» Task to carry out
Print nothing except the lines of the listing below from the line with "We ran DFT-PBE on" to the line with "When rhombohedral Ge1", each exactly as written, both ends included.

» Data
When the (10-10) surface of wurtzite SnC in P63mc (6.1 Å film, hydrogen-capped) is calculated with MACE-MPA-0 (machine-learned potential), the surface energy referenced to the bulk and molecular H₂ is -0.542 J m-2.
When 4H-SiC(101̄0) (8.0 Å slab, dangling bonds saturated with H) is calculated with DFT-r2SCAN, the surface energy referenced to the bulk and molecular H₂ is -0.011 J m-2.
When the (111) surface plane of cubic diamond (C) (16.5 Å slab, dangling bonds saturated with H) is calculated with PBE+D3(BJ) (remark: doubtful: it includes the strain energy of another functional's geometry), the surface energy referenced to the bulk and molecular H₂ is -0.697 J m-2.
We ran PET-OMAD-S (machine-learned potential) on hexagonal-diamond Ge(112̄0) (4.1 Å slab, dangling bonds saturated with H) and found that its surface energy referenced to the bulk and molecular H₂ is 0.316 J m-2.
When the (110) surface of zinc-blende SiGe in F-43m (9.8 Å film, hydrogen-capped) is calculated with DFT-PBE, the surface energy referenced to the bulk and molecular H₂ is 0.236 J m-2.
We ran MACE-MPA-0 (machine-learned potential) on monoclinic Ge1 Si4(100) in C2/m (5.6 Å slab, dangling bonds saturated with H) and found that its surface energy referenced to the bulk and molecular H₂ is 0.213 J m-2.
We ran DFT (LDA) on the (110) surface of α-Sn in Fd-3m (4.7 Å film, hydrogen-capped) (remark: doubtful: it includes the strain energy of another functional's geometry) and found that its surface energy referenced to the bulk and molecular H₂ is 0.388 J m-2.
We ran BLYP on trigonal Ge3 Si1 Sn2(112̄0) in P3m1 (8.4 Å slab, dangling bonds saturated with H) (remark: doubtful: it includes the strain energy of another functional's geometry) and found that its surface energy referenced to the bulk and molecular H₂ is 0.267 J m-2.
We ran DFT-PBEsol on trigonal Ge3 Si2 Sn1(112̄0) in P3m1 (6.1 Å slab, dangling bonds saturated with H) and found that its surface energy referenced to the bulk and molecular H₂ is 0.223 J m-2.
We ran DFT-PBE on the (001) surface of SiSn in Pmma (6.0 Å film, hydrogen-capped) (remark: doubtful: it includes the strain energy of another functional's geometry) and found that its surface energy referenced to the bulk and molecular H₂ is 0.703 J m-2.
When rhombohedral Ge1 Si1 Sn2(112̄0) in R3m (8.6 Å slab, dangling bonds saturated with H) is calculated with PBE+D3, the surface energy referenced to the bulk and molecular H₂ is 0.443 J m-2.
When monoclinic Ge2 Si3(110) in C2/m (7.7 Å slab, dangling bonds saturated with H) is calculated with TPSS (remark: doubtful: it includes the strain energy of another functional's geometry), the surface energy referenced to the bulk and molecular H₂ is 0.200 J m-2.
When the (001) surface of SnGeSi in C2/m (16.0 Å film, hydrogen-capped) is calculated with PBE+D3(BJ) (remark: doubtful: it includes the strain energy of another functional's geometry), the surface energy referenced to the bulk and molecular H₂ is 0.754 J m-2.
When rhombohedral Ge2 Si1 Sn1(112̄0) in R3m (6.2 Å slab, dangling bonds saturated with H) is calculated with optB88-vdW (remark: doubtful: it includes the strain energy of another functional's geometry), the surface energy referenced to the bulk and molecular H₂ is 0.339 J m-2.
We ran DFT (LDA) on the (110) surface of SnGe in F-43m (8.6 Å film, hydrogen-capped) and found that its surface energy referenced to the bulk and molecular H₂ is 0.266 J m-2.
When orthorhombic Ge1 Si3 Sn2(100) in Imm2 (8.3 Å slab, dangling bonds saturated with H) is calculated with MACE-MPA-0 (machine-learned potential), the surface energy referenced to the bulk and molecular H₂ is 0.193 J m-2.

» Expected output
We ran DFT-PBE on the (001) surface of SiSn in Pmma (6.0 Å film, hydrogen-capped) (remark: doubtful: it includes the strain energy of another functional's geometry) and found that its surface energy referenced to the bulk and molecular H₂ is 0.703 J m-2.
When rhombohedral Ge1 Si1 Sn2(112̄0) in R3m (8.6 Å slab, dangling bonds saturated with H) is calculated with PBE+D3, the surface energy referenced to the bulk and molecular H₂ is 0.443 J m-2.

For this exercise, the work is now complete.